# Problem description
Reproduce the full set of records that follow, exactly as shown.

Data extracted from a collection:
= Beginning of Section =
We ran AM05 on the (11-20) facet of Cd₂ZnS₂Se (P3m1) (4.1 Å film) and found that its electron affinity is 3.3 eV.
We ran DFT (PBE) on a (010) film of ruthenium telluride (RuTe₂) (about 13 Å thick, with Se for the outermost Te) and found that its electron affinity is 4.6 eV.
We ran DFT (PBE) on a neutral Pt vacancy defect (Vac(Pt)) in a sheet of platinum selenide (PtSe₂) (36-atom cell) and found that its electron affinity is 4.7 eV.
When a sheet of BiSbS3 (R3m) (3 layers) is calculated with r2SCAN+D3(BJ) (remark: doubtful), the electron affinity is 5.1 eV.
We ran DFT (PBEsol) on a sheet of Ga₈TeSe₃S₄ (remark: doubtful) and found that its electron affinity is 3.9 eV.
When the (010) facet of indium aluminum phosphide (In₃AlP₄) (Cm) (4.1 Å film) is calculated with DFT (PBE), the electron affinity is 3.6 eV.
We ran r2SCAN+D3(BJ) on a sheet of gallium sulfide (GaS) (P-6m2) (2 layers) and found that its electron affinity is 3.7 eV.
We ran r2SCAN meta-GGA on Zn on the In site (Zn(In)) in a sheet of indium gallium selenide (InGa₃Se₄) (1 in 4) (remark: doubtful) and found that its electron affinity is 5.4 eV.
When the (11-20) facet of MgSnSSe (R3m) (7.8 Å film) is calculated with DFT-LDA, the electron affinity is 3.7 eV.
As measured, PbTe (cubic, Fm-3m) has an electron affinity of 4.6 eV (298 K). When the (001) surface of rock-salt PbTe (Fm-3m) (16.4 Å film) is calculated with HSE06@PBE, the electron affinity is 3.6 eV.
When a (10-11) film of sodium niobium oxide (NaNbO₃) (about 9 Å thick, with S for the outermost O) is calculated with DFT (PBE), the electron affinity is 3.6 eV.
We ran SCAN on the (110) facet of c-Si (3.8 Å film, hydrogen-capped) and found that its electron affinity is 2.9 eV.
When a sheet of platinum sulfide (PtS₂) (P-3m1) (3 layers) is calculated with HSE06 hybrid DFT, the electron affinity is 4.8 eV.
As measured, CdTe (cubic, F-43m) has an electron affinity of 4.28 eV. We ran revPBE+D3(BJ) on the (11-20) facet of wurtzite CdTe (6.9 Å film) and found that its electron affinity is 3.2 eV.
We ran DFT (PBE) on a neutral S vacancy defect (Vac(S)) in a sheet of molybdenum sulfide (MoS₂) (36-atom cell) and found that its electron affinity is 4.7 eV.
We ran DFT (PBEsol) on the (11-20) surface of InAlAsSb (R3m) (8.6 Å film) and found that its electron affinity is 4.1 eV.
We ran PBEsol+D3 on the (11-20) facet of indium gallium antimonide (InGaSb₂) (P3m1) (4.5 Å film) and found that its electron affinity is 3.8 eV.
When the (110) facet of beta-Zn₂V₂O₇ (C2/m) (15.1 Å film) is calculated with HSE06 hybrid DFT, the electron affinity is 4.9 eV.
We ran HSE06@PBE on the (11-20) facet of cadmium zinc sulfide (CdZnS₂) (R3m) (11.8 Å film) and found that its electron affinity is 3.9 eV.
We ran DFT-LDA on the (11-20) facet of CuPt-ordered Ga₂PAs (3.9 Å film) and found that its electron affinity is 4.0 eV.
When the (100) facet of B₃NP₂ (Imm2) (9.0 Å film) is calculated with revPBE, the electron affinity is 4.5 eV.
We ran HSE06 hybrid DFT on the (110) surface of Pb4CdTe5 (I4/m) (14.2 Å film) and found that its electron affinity is 3.6 eV.
We ran PBE+D3(BJ) on a sheet of W₂S₃Te (Pmn2₁) (2 layers) (remark: doubtful) and found that its electron affinity is 3.2 eV.
When a sheet of HfPtSSe₃ (Cm) (1 layer) is calculated with PBE+D3(BJ) (remark: doubtful), the electron affinity is 4.8 eV.
When the (11-20) facet of cadmium zinc telluride (Cd₂ZnTe₃) (P3m1) (6.9 Å film) is calculated with DFT-LDA, the electron affinity is 4.0 eV.
We ran rev-vdW-DF2 on a sheet of lead tin sulfide (PbSnS₂) (P2₁/m) (3 layers) (remark: doubtful) and found that its electron affinity is 3.8 eV.
We ran DFT-LDA on the (10-10) facet of wurtzite MgTe (P6₃mc) (16.0 Å film) and found that its electron affinity is 3.8 eV.
As measured, TiO2 (phase not stated) has an electron affinity of 3.9 eV. When the (100) surface of TiO2(B) (C2/m) (17.6 Å film) is calculated with WC, the electron affinity is 4.8 eV.
We ran r2SCAN meta-GGA on the (11-20) surface of InGaNSb (P3m1) (7.8 Å film) and found that its electron affinity is 4.4 eV.
When the (11-20) facet of lead tin oxide (PbSnO₂) (R3m) (3.8 Å film) is calculated with HSE06@PBE, the electron affinity is 2.3 eV.
When the (001) facet of barium titanium oxide (Ba₂TiO₄) (I4/mmm) (20.2 Å film) is calculated with DFT (PBE), the electron affinity is 1.4 eV.
We ran DFT-LDA on a sheet of WSTe (R3m) (1 layer) (remark: doubtful) and found that its electron affinity is 4.7 eV.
= End of Section =
# Answer to this task
We ran AM05 on the (11-20) facet of Cd₂ZnS₂Se (P3m1) (4.1 Å film) and found that its electron affinity is 3.3 eV.
We ran DFT (PBE) on a (010) film of ruthenium telluride (RuTe₂) (about 13 Å thick, with Se for the outermost Te) and found that its electron affinity is 4.6 eV.
We ran DFT (PBE) on a neutral Pt vacancy defect (Vac(Pt)) in a sheet of platinum selenide (PtSe₂) (36-atom cell) and found that its electron affinity is 4.7 eV.
When a sheet of BiSbS3 (R3m) (3 layers) is calculated with r2SCAN+D3(BJ) (remark: doubtful), the electron affinity is 5.1 eV.
We ran DFT (PBEsol) on a sheet of Ga₈TeSe₃S₄ (remark: doubtful) and found that its electron affinity is 3.9 eV.
When the (010) facet of indium aluminum phosphide (In₃AlP₄) (Cm) (4.1 Å film) is calculated with DFT (PBE), the electron affinity is 3.6 eV.
We ran r2SCAN+D3(BJ) on a sheet of gallium sulfide (GaS) (P-6m2) (2 layers) and found that its electron affinity is 3.7 eV.
We ran r2SCAN meta-GGA on Zn on the In site (Zn(In)) in a sheet of indium gallium selenide (InGa₃Se₄) (1 in 4) (remark: doubtful) and found that its electron affinity is 5.4 eV.
When the (11-20) facet of MgSnSSe (R3m) (7.8 Å film) is calculated with DFT-LDA, the electron affinity is 3.7 eV.
As measured, PbTe (cubic, Fm-3m) has an electron affinity of 4.6 eV (298 K). When the (001) surface of rock-salt PbTe (Fm-3m) (16.4 Å film) is calculated with HSE06@PBE, the electron affinity is 3.6 eV.
When a (10-11) film of sodium niobium oxide (NaNbO₃) (about 9 Å thick, with S for the outermost O) is calculated with DFT (PBE), the electron affinity is 3.6 eV.
We ran SCAN on the (110) facet of c-Si (3.8 Å film, hydrogen-capped) and found that its electron affinity is 2.9 eV.
When a sheet of platinum sulfide (PtS₂) (P-3m1) (3 layers) is calculated with HSE06 hybrid DFT, the electron affinity is 4.8 eV.
As measured, CdTe (cubic, F-43m) has an electron affinity of 4.28 eV. We ran revPBE+D3(BJ) on the (11-20) facet of wurtzite CdTe (6.9 Å film) and found that its electron affinity is 3.2 eV.
We ran DFT (PBE) on a neutral S vacancy defect (Vac(S)) in a sheet of molybdenum sulfide (MoS₂) (36-atom cell) and found that its electron affinity is 4.7 eV.
We ran DFT (PBEsol) on the (11-20) surface of InAlAsSb (R3m) (8.6 Å film) and found that its electron affinity is 4.1 eV.
We ran PBEsol+D3 on the (11-20) facet of indium gallium antimonide (InGaSb₂) (P3m1) (4.5 Å film) and found that its electron affinity is 3.8 eV.
When the (110) facet of beta-Zn₂V₂O₇ (C2/m) (15.1 Å film) is calculated with HSE06 hybrid DFT, the electron affinity is 4.9 eV.
We ran HSE06@PBE on the (11-20) facet of cadmium zinc sulfide (CdZnS₂) (R3m) (11.8 Å film) and found that its electron affinity is 3.9 eV.
We ran DFT-LDA on the (11-20) facet of CuPt-ordered Ga₂PAs (3.9 Å film) and found that its electron affinity is 4.0 eV.
When the (100) facet of B₃NP₂ (Imm2) (9.0 Å film) is calculated with revPBE, the electron affinity is 4.5 eV.
We ran HSE06 hybrid DFT on the (110) surface of Pb4CdTe5 (I4/m) (14.2 Å film) and found that its electron affinity is 3.6 eV.
We ran PBE+D3(BJ) on a sheet of W₂S₃Te (Pmn2₁) (2 layers) (remark: doubtful) and found that its electron affinity is 3.2 eV.
When a sheet of HfPtSSe₃ (Cm) (1 layer) is calculated with PBE+D3(BJ) (remark: doubtful), the electron affinity is 4.8 eV.
When the (11-20) facet of cadmium zinc telluride (Cd₂ZnTe₃) (P3m1) (6.9 Å film) is calculated with DFT-LDA, the electron affinity is 4.0 eV.
We ran rev-vdW-DF2 on a sheet of lead tin sulfide (PbSnS₂) (P2₁/m) (3 layers) (remark: doubtful) and found that its electron affinity is 3.8 eV.
We ran DFT-LDA on the (10-10) facet of wurtzite MgTe (P6₃mc) (16.0 Å film) and found that its electron affinity is 3.8 eV.
As measured, TiO2 (phase not stated) has an electron affinity of 3.9 eV. When the (100) surface of TiO2(B) (C2/m) (17.6 Å film) is calculated with WC, the electron affinity is 4.8 eV.
We ran r2SCAN meta-GGA on the (11-20) surface of InGaNSb (P3m1) (7.8 Å film) and found that its electron affinity is 4.4 eV.
When the (11-20) facet of lead tin oxide (PbSnO₂) (R3m) (3.8 Å film) is calculated with HSE06@PBE, the electron affinity is 2.3 eV.
When the (001) facet of barium titanium oxide (Ba₂TiO₄) (I4/mmm) (20.2 Å film) is calculated with DFT (PBE), the electron affinity is 1.4 eV.
We ran DFT-LDA on a sheet of WSTe (R3m) (1 layer) (remark: doubtful) and found that its electron affinity is 4.7 eV.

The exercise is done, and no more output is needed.